## Task prompt
The reply to the records below should contain exactly the lines from the line with "O 2.095 9.212 12.339" through the line with "H 8.745 7.414 14.309", and nothing besides.

## Working data
━━━━━━━━
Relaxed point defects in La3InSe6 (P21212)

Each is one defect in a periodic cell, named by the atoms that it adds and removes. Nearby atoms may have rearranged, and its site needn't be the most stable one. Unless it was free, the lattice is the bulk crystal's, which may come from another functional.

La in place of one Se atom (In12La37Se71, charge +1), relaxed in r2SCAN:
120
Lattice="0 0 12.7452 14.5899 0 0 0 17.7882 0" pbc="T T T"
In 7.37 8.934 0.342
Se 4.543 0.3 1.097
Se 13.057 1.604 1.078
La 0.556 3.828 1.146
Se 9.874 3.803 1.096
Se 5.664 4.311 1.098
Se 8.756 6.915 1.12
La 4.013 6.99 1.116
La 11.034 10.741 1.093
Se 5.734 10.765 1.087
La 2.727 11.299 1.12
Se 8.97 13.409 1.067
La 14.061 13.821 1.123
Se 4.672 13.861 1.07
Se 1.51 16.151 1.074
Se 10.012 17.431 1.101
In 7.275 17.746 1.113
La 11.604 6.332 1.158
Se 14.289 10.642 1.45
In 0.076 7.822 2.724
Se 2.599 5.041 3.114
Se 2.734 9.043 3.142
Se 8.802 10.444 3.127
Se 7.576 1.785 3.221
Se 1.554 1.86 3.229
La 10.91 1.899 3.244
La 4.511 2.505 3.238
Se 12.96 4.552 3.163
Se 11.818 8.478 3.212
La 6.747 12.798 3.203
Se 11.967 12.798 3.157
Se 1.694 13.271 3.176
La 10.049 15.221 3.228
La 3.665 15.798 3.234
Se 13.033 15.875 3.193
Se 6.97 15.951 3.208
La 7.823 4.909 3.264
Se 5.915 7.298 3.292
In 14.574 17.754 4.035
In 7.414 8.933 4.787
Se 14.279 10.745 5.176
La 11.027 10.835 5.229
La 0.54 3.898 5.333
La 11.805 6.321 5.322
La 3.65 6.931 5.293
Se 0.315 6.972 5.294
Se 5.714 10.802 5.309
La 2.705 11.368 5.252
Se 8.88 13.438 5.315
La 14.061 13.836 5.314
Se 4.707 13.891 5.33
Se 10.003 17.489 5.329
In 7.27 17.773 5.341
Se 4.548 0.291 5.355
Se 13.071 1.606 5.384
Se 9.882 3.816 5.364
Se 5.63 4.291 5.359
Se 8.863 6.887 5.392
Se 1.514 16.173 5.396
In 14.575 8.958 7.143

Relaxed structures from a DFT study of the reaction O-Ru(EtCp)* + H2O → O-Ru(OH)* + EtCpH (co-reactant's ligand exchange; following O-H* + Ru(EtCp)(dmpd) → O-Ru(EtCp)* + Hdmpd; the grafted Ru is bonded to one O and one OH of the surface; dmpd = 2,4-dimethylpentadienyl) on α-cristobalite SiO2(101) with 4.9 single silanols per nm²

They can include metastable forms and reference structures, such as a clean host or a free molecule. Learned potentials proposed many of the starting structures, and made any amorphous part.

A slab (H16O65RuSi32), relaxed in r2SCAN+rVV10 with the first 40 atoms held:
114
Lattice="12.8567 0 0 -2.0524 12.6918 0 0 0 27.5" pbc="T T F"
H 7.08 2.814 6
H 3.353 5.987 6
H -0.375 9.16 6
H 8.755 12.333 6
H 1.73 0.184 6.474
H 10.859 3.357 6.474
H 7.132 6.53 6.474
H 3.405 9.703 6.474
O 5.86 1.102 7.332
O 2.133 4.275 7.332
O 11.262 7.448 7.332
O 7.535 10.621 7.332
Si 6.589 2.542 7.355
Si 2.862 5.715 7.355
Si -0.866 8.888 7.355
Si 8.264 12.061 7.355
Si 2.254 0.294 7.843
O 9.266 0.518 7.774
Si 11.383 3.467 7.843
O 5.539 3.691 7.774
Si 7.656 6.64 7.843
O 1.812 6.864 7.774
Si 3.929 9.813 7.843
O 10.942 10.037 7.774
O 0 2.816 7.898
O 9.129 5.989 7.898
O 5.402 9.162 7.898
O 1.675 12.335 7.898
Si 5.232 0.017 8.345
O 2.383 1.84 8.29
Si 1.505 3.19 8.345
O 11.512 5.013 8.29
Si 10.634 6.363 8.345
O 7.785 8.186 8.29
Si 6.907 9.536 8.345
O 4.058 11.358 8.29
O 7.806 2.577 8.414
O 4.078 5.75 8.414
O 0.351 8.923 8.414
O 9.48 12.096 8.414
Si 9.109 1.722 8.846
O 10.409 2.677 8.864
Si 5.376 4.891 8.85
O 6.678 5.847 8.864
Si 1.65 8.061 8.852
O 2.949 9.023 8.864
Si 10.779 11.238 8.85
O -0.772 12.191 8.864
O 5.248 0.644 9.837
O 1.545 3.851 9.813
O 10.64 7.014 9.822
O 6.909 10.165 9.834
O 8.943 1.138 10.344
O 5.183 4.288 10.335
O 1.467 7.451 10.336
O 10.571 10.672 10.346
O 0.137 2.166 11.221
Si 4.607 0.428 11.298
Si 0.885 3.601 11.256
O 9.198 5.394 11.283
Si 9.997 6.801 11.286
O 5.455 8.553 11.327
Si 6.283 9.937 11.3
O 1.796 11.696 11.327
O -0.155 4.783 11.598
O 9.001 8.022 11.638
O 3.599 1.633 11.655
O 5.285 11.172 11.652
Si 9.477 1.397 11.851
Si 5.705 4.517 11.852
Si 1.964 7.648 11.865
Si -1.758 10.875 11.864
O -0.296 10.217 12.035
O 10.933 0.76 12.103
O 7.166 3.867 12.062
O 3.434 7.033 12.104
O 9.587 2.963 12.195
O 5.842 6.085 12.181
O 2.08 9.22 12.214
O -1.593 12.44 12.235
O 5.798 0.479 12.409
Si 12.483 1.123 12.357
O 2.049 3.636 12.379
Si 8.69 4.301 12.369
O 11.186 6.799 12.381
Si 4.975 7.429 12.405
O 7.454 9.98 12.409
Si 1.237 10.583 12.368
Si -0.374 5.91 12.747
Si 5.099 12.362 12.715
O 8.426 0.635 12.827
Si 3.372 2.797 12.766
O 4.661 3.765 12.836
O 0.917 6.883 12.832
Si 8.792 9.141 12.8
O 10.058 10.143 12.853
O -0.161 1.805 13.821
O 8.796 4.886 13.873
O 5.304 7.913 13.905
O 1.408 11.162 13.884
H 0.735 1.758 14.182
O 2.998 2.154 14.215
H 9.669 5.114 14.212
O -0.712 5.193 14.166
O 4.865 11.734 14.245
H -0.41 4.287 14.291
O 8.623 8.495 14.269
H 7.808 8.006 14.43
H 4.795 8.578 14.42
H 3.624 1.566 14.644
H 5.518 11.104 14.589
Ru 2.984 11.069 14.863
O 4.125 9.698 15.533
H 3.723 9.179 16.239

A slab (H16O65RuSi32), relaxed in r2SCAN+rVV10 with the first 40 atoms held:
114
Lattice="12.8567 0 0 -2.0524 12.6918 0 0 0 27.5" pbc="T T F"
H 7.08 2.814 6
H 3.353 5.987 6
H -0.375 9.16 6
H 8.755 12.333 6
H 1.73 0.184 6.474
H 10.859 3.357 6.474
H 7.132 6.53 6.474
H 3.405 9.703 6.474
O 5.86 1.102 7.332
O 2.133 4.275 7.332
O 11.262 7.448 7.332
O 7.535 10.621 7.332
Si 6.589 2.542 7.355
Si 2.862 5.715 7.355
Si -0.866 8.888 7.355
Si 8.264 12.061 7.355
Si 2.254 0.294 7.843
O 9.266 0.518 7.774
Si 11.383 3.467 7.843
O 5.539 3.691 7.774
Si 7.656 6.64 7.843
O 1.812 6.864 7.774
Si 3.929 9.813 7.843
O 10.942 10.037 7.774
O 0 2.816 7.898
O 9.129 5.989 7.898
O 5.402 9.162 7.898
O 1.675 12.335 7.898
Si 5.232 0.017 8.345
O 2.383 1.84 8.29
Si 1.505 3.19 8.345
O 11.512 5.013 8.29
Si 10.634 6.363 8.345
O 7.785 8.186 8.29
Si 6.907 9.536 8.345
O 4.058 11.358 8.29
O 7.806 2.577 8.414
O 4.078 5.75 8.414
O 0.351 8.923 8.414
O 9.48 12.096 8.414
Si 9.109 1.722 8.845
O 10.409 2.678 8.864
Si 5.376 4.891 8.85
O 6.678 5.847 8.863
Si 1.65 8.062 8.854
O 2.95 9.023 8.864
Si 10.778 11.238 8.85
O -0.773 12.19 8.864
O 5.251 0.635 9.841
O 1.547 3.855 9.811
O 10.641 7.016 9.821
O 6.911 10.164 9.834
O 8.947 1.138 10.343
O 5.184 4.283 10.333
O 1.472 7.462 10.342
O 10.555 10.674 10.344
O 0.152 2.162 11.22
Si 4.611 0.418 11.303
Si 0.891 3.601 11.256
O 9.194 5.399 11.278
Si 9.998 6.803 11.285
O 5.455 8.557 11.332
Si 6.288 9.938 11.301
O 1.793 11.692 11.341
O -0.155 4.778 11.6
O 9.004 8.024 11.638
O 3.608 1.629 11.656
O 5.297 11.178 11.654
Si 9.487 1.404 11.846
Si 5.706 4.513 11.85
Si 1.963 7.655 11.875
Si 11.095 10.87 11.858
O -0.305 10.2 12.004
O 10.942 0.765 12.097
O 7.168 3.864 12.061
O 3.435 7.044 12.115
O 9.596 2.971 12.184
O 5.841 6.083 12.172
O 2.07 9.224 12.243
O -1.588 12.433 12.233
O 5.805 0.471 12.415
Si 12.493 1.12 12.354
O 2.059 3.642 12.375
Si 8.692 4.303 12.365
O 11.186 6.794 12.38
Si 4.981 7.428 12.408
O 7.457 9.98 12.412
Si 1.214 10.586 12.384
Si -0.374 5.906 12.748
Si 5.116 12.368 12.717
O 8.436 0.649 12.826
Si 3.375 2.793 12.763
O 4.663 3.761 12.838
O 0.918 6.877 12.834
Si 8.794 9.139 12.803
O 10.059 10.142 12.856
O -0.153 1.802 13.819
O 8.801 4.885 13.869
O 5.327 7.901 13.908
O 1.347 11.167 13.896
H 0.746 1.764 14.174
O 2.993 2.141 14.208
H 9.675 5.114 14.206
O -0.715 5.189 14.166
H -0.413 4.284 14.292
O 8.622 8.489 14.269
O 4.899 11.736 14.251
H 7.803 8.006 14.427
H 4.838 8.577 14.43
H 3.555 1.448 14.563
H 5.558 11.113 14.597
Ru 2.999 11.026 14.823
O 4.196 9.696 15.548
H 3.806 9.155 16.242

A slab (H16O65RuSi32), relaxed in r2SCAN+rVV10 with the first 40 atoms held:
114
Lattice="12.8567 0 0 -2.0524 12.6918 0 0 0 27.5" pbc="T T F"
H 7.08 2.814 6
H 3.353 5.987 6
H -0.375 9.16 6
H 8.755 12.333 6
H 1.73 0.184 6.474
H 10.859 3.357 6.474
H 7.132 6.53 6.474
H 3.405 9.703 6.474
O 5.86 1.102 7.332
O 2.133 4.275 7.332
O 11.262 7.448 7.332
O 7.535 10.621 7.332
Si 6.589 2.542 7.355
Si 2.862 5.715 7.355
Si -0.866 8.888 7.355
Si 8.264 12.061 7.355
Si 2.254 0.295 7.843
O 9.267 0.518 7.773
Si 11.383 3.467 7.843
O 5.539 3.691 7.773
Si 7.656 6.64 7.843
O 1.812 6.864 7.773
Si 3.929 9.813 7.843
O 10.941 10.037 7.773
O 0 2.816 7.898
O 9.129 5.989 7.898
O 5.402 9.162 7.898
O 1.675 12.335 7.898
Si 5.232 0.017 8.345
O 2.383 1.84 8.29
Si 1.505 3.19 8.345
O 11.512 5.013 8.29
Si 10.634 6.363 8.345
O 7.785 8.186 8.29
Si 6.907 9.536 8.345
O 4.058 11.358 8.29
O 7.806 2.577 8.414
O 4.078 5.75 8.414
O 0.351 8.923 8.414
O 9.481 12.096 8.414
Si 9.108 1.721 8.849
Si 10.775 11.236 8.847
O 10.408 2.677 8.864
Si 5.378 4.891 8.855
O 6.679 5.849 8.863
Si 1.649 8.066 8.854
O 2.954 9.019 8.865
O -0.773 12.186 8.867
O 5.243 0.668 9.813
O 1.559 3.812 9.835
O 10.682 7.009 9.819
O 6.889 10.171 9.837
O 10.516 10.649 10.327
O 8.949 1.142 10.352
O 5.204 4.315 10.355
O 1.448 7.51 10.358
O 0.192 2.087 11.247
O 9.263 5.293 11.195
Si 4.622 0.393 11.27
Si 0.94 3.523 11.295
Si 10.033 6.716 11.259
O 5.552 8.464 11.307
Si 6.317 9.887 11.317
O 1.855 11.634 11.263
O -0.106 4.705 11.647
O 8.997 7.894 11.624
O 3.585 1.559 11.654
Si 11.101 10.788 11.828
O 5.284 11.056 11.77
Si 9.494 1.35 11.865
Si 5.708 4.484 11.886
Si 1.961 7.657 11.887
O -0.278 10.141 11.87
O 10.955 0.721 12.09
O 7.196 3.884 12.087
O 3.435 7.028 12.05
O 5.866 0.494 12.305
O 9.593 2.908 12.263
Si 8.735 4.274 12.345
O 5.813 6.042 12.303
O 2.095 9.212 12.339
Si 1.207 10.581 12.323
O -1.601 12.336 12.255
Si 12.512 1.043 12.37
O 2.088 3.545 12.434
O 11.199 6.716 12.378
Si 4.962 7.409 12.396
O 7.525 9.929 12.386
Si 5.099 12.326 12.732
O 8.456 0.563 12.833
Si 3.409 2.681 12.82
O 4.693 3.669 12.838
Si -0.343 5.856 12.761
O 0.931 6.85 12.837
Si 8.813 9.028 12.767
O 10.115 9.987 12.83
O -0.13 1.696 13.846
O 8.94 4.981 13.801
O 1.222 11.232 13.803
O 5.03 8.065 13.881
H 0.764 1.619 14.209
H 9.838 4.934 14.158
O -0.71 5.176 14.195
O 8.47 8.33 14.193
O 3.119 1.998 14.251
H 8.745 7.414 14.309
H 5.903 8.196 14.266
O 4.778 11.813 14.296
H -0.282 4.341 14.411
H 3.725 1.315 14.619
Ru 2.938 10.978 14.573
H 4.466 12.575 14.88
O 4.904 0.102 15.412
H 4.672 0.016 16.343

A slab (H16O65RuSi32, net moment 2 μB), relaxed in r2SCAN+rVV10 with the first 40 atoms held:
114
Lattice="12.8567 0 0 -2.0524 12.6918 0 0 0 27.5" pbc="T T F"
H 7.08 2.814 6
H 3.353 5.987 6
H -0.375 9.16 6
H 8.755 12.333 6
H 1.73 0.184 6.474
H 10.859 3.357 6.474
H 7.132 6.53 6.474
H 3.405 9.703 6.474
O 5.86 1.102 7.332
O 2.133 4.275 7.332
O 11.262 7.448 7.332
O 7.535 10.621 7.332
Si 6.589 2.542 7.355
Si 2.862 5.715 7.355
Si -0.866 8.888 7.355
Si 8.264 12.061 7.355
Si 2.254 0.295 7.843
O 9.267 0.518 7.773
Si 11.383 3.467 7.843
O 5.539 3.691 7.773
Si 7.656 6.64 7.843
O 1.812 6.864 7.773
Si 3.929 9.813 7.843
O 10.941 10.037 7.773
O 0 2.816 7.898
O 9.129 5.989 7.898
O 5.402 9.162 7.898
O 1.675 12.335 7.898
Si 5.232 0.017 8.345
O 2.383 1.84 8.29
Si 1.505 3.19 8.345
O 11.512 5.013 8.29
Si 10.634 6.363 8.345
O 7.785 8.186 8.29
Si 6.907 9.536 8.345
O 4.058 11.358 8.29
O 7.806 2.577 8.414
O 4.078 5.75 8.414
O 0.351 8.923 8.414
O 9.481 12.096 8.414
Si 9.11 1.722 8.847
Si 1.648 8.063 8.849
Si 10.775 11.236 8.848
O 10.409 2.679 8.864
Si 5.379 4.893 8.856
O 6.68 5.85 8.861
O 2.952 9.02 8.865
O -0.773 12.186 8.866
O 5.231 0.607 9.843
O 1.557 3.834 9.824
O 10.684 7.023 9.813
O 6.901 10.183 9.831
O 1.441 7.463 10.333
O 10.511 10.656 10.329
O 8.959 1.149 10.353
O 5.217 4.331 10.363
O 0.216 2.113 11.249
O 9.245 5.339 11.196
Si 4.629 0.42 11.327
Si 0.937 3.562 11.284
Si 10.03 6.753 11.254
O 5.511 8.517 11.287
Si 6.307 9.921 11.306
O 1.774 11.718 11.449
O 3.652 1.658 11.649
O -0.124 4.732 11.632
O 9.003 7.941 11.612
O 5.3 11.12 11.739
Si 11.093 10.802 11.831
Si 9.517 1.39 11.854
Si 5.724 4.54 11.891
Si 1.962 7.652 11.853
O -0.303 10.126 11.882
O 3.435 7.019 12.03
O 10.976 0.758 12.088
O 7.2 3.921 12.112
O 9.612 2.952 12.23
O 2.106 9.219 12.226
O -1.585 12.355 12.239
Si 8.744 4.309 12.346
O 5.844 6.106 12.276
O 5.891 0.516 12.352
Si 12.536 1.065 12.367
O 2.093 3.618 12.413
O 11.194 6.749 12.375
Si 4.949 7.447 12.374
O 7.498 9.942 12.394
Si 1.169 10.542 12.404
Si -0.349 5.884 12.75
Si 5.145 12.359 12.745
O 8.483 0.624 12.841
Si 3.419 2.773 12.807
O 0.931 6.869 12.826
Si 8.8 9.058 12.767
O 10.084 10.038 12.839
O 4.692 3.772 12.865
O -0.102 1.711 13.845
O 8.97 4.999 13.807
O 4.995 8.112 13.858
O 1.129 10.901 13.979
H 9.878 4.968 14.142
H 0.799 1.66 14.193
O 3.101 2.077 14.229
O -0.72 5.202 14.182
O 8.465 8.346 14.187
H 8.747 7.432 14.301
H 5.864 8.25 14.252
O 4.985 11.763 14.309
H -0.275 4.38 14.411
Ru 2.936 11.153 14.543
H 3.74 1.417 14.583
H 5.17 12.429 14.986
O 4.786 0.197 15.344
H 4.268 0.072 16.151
━━━━━━━━
## Solution
O 2.095 9.212 12.339
Si 1.207 10.581 12.323
O -1.601 12.336 12.255
Si 12.512 1.043 12.37
O 2.088 3.545 12.434
O 11.199 6.716 12.378
Si 4.962 7.409 12.396
O 7.525 9.929 12.386
Si 5.099 12.326 12.732
O 8.456 0.563 12.833
Si 3.409 2.681 12.82
O 4.693 3.669 12.838
Si -0.343 5.856 12.761
O 0.931 6.85 12.837
Si 8.813 9.028 12.767
O 10.115 9.987 12.83
O -0.13 1.696 13.846
O 8.94 4.981 13.801
O 1.222 11.232 13.803
O 5.03 8.065 13.881
H 0.764 1.619 14.209
H 9.838 4.934 14.158
O -0.71 5.176 14.195
O 8.47 8.33 14.193
O 3.119 1.998 14.251
H 8.745 7.414 14.309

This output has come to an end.